**Required work:** Begin with the line containing "Calculations on LiIn2SbTe2" and reproduce it and all later lines exactly, through the last line of the records. Add nothing else.

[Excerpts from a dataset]
________________________

First-principles data

[ωB97M-V//ωB97X-D3(BJ)] reaction PH2(NCO)(g) + e⁻ → PH(NCO)⁺(g) + H⁻(g) + e⁻ (remark: not checked against measurements): minimum energy thermochemically required for the reaction at 0 K = 10.91 eV
[CCSD(T)//ωB97X-D3(BJ)] gas-phase dissociative electron attachment e⁻ + SiCl2(SMe) → SiCl(SMe) + Cl⁻ (remark: not checked against measurements): minimum energy thermochemically required for the reaction at 0 K = -0.76 eV
[ωB97M-V//ωB97X-D3(BJ)] dissociative electron capture by gaseous Co(CO)(NO)(N2) to form the Co(CO)(NO)⁻ anion and neutral N2 (remark: not checked against measurements; spin-contaminated): minimum energy thermochemically required for the reaction at 0 K = -1.00 eV
[PBE0-D3(BJ)//ωB97X-D3(BJ)] electron-induced heterolytic dissociation Ir(CO)(PH3) → Ir(CO)⁻ + PH3⁺ in the gas phase (remark: not checked against measurements; includes a large, rough spin-orbit shift): minimum energy thermochemically required for the reaction at 0 K = 10.40 eV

Simulation summary

Hf₂ZrIr₉ [P4/mmm, No. 123], Na atom occupying a Hf lattice site (NaHf), 1 in 4 | HSE06 | substitution energy 6.4 eV
Fe₂Pt₂Pd₅ [C2/m, No. 12] | r²SCAN | net moment 1.0 μB/atom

Computed values

rutile cell of 12 TiO2 formula units with 2 Ti replaced with Dy and 1 O atom removed, lowest arrangement found, stress-free, space group P1 / r2SCAN+rVV10 (remark: not checked against measurements; the rutile cell is partly reconstructed; the rutile cell can't hold a distortion that may lower it) / avg. bond distance for Dy: 2.237 Å / minimum bond length around Dy: 2.180 Å / effective coordination number of Dy: 6 / maximum dysprosium offset with respect to its site in the ideal structure: 0.38 Å / avg. bond distance for Ti: 1.917 Å / minimum bond length around Ti: 1.742 Å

Simulation summary

With HISS, we obtain for Ga4Al2P3Sb3 (P3m1) a theoretical largest Eg near the Fermi energy of 0.470 eV and a theoretical energy gap between occupied and unoccupied states of 0.470 eV.
Calculations on the AgAu2Mn (100) surface (I-4m2) (6.0 Å film) with DFT-LDA yield an E_vac − EF of 4.82 eV.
First-principles data

r²SCAN gives Ti2Sb (I4/mmm, tetragonal) a maximum integrated spin magnetization within an atomic sphere of 0.62 Bohr magnetons.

triclinic WNa4O5 in P-1, triclinic by DFT (r2SCAN) => magnetization M 0.0 Bohr magnetons per atom
monoclinic Sn2Cd2As3N in C2, monoclinic by DFT (r2SCAN) => magnetization M 0.0 Bohr magnetons per atom
tetragonal CrGeSbO6 in P42nm, tetragonal by r²SCAN+U => magnetization M 0.0 Bohr magnetons per atom
tetragonal Al3FeSc4 in P4/mmm, tetragonal by DFT (r2SCAN) (remark: the magnetic order is undecided) => magnetization M 0.0 Bohr magnetons per atom
orthorhombic Zr2YN in Cmmm, orthorhombic by DFT (r2SCAN) => magnetization M 0.0 Bohr magnetons per atom
monoclinic sodium cyanate in Cm, monoclinic by DFT (r2SCAN) => magnetization M 0.0 Bohr magnetons per atom
cubic mercury chromite in Fd-3m, cubic by r²SCAN+U => magnetization M 0.9 Bohr magnetons per atom
trigonal V2SnO6 in P-31m, trigonal by DFT (r2SCAN) => magnetization M 0.2 Bohr magnetons per atom
half-Heusler CoNbSb by DFT (r2SCAN) => magnetization M 0.3 Bohr magnetons per atom
cubic Fe2Ta4N in Fd-3m, cubic by DFT (r2SCAN) => magnetization M 0.6 Bohr magnetons per atom
hexagonal TlAu5 in P6/mmm, hexagonal by DFT (r2SCAN) => magnetization M 0.0 Bohr magnetons per atom
tetragonal AlMg2AgTe4 in I-42m, tetragonal by r²SCAN+rVV10 => magnetization M 0.0 Bohr magnetons per atom
Fe4Pt in R-3m by DFT (r2SCAN) => magnetization M 2.4 Bohr magnetons per atom
4H-ZnS in P63mc by DFT (r2SCAN) => magnetization M 0.0 Bohr magnetons per atom
MgZr5In3 in P63/mcm by DFT (r2SCAN) => magnetization M 0.0 Bohr magnetons per atom
orthorhombic Rh3Mg2Si in Cmmm, orthorhombic by DFT (r2SCAN) => magnetization M 0.0 Bohr magnetons per atom
orthorhombic RaSbO2Br in Cmcm, orthorhombic by r²SCAN+rVV10 => magnetization M 0.0 Bohr magnetons per atom
monoclinic NiCu2SiO5 in C2/c, monoclinic by r²SCAN+U => magnetization M 0.0 Bohr magnetons per atom
monoclinic InPt in C2/m, monoclinic by DFT (r2SCAN) => magnetization M 0.0 Bohr magnetons per atom
CaLaAlO4 in I4mm by DFT (r2SCAN) => magnetization M 0.0 Bohr magnetons per atom
trigonal V3K3O8 in P-3m1, trigonal by r²SCAN+U => magnetization M 0.0 Bohr magnetons per atom
rhombohedral HgMg4S5 in R3m, rhombohedral by hybrid DFT (HSE06) => magnetization M 0.0 Bohr magnetons per atom
orthorhombic MoVSc in Imma, orthorhombic by DFT (r2SCAN) => magnetization M 0.0 Bohr magnetons per atom
RbAlP in C2/m by DFT (r2SCAN) => magnetization M 0.0 Bohr magnetons per atom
With MACE-MPA-0 (machine-learned potential), we obtain for Rh5NiAl4 (P4/mmm) (remark: without LO-TO splitting) a highest zone-center phonon frequency of 358 cm-1. Calculations on Ti4MoCo3 (P4/mmm) with PET-OMat-S (machine-learned potential) yield a shear modulus (Hill average) of 52.46 GPa, a Young's modulus (Hill average) of 141.9 GPa, an elastic constant C11 of 235.4 GPa, an elastic constant C12 of 154.1 GPa, an elastic constant C13 of 107.4 GPa and an elastic constant C33 of 244.1 GPa. With DFT-r2SCAN, we obtain for the (010) surface of LiMnF4 (P21/c) (7.0 Å film) an electron affinity of 5.78 eV. With r2SCAN+D3(BJ)-ATM, we obtain for As_N in Al2NP (Pmc21) (1 in 16) a substitution energy of 2.39 eV. Calculations on Si_P (site 1 of 3) in In7N2P3As2 (P1) (1 in 6) with DFT-HSE06 yield a calculated gap between filled and empty levels of 0.000 eV. Calculations on the YNb2Ru3 (110) surface (P4/mmm) (6.7 Å film) with HSE12 yield a work function of 4.14 eV. With DFT (LDA), we obtain for the YRhBi2 (100) surface (P4/nmm) (4.5 Å film) a density of states within about 0.2 eV of the Fermi level of 0.349 states/eV per atom. With MACE-MPA-0 (machine-learned potential), we obtain for Ni2GeSi (Pmc21) a shear modulus (Hill average) of 66.93 GPa, a Young's modulus (Hill average) of 174.5 GPa, a Poisson's ratio (Hill average) of 0.303, a longitudinal speed of sound in a polycrystal of 5.806 km/s, a transverse speed of sound in a polycrystal of 3.084 km/s and an elastic Debye temperature of 437.9 K. With TPSSh, we obtain for LuScB2O6 (R-3) a calculated band gap of 5.85 eV. Calculations on YbCoIn5 (P4/mmm) with DFT-HSE06 (remark: doubtful) yield a density of states within about 0.4 eV of the Fermi level of 0.365 states/eV per atom. Calculations on neutral v_Sr in Sr2PtNiO6 (R-3) (40-atom cell, from the pure elements) with DFT-PBEsol yield a formation energy of 7.90 eV. Calculations on the HfZrAg (100) surface (I4mm) (8.0 Å film) with DFT-PBEsol yield a work function of 3.50 eV. Calculations on the (100) surface of La2Cr2CSi2 (I4/mmm) (6.0 Å film) with DFT-HSE06 yield a net magnetic moment of 0.98 μB/atom. Calculations on the MgHgTe2 (100) surface (Pmn21) (6.9 Å film) with DFT-HSE06 yield an ionization energy of 5.74 eV. With DFT-r2SCAN, we obtain for the (110) surface of Fe3PtNi2 (P4/mmm) (5.5 Å film) (remark: doubtful) a spin polarisation near the Fermi level of -59.20 %. With DFT-HSE06, we obtain for the Mg3PtPd2 (110) surface (P4/mmm) (12.7 Å film) a work function of 4.00 eV. With DFT-HSE06, we obtain for neutral v_Te (next to 3 Ge) in Ge2Bi2S2Te3 (R3m) (36-atom cell) a calculated widest gap near the Fermi level of 0.513 eV and a calculated gap between filled and empty levels of 0.054 eV. Calculations on Nb substituting for Mo (site 1 of 3) in Mo2STe3 (P-6m2) (1 in 12) with BEEF-vdW yield a calculated gap between filled and empty levels of 0.000 eV. With DFT-r2SCAN, we obtain for Br_Cl in Tl2TiFCl4 (P4/mmm) (1 in 16) a net spin moment of the cell of 4 μB and a largest spin moment on one atom of 0.741 μB. Calculations on the CaMg2Cu2 (100) surface (I4/mmm) (6.2 Å film) with DFT-PBEsol yield a density of states within about 0.2 eV of the Fermi level of 0.458 states/eV per atom. Calculations on Zr2SSe3 (Pmn21) with rVV10 yield a mean electron effective mass of 0.59 m_e. Calculations on Cu2ZrS3 (P21/m) with BEEF-vdW (remark: doubtful) yield a hole mass (harmonic mean over directions) of 1.093 m_e. Calculations on a 2D slab of YGaI4 (C2/m) (3 layers) with r2SCAN+rVV10 yield a hole mass (harmonic mean over directions) of 0.491 m_e. Calculations on Ir_Ta in Ta2PdS6 (C2/m) (1 in 6) with vdW-DF2 yield a substitution energy of 3.65 eV.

Simulation summary

With HSE06, we obtain for BaNiC2 (space group P4/nmm) a computed band gap of 0.9 eV.
With HSE06, we obtain for ordered Mg0.5Zn0.5Se (space group P-4m2) a computed band gap of 2.9 eV.
Calculations on LiIn2SbTe2 (space group I-4m2) with r2SCAN+rVV10 yield a computed band gap of 0.8 eV.
Calculations on Li4OBrCl (space group P4/nmm) with HSE06 yield a computed band gap of 6.3 eV.
With HSE06, we obtain for CsAlTe2 (space group I-42d) a computed band gap of 3.0 eV.
With r2SCAN+rVV10, we obtain for Mg2Cd3TeSe4 (space group I-4m2) a computed band gap of 1.6 eV.
With G0W0 with spin-orbit coupling, we obtain for Au2TeBr6 (space group R-3) a computed band gap of 2.2 eV.
With r2SCAN+rVV10, we obtain for Na2NbSe2 (space group R3m) a computed band gap of 0.0 eV.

________________________

**Worked solution:**
Calculations on LiIn2SbTe2 (space group I-4m2) with r2SCAN+rVV10 yield a computed band gap of 0.8 eV.
Calculations on Li4OBrCl (space group P4/nmm) with HSE06 yield a computed band gap of 6.3 eV.
With HSE06, we obtain for CsAlTe2 (space group I-42d) a computed band gap of 3.0 eV.
With r2SCAN+rVV10, we obtain for Mg2Cd3TeSe4 (space group I-4m2) a computed band gap of 1.6 eV.
With G0W0 with spin-orbit coupling, we obtain for Au2TeBr6 (space group R-3) a computed band gap of 2.2 eV.
With r2SCAN+rVV10, we obtain for Na2NbSe2 (space group R3m) a computed band gap of 0.0 eV.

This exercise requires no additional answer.